■ The problem
Every line with the word "imaginary" in it should be extracted from the data that follows.

[Items from a data source]

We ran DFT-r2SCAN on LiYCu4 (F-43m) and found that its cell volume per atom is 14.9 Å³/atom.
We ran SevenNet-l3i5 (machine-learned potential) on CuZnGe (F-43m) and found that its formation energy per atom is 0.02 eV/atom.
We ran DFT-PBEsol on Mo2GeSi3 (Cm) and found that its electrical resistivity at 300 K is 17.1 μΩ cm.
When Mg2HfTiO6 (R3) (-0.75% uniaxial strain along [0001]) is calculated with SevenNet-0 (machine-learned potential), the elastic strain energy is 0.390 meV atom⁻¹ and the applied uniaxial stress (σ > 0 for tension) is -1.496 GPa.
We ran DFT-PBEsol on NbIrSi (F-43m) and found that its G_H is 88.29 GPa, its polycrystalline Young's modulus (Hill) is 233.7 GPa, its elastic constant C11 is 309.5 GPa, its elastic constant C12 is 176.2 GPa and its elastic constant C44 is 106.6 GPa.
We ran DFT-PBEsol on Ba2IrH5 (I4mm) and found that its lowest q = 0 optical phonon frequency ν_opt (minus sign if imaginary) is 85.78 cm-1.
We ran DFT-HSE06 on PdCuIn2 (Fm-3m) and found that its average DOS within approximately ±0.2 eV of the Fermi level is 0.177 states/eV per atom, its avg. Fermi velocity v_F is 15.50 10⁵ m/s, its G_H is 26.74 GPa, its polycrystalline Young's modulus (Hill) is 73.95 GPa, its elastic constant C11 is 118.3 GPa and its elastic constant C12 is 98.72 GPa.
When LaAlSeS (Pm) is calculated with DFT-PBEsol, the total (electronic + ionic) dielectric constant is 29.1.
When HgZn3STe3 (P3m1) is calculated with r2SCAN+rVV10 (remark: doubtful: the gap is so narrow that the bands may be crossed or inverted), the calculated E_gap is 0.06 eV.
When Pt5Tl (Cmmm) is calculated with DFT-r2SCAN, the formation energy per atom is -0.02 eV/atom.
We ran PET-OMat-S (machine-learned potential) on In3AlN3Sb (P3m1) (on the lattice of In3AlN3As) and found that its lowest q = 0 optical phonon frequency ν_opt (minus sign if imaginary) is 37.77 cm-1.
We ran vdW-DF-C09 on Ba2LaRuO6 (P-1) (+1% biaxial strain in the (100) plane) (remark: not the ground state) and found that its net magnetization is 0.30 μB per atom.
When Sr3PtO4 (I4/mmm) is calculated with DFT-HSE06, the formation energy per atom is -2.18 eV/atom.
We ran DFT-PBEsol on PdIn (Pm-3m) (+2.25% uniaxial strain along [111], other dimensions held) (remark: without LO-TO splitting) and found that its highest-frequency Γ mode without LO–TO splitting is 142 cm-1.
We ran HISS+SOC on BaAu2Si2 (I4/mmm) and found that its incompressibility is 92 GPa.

■ Task result
We ran DFT-PBEsol on Ba2IrH5 (I4mm) and found that its lowest q = 0 optical phonon frequency ν_opt (minus sign if imaginary) is 85.78 cm-1.
We ran PET-OMat-S (machine-learned potential) on In3AlN3Sb (P3m1) (on the lattice of In3AlN3As) and found that its lowest q = 0 optical phonon frequency ν_opt (minus sign if imaginary) is 37.77 cm-1.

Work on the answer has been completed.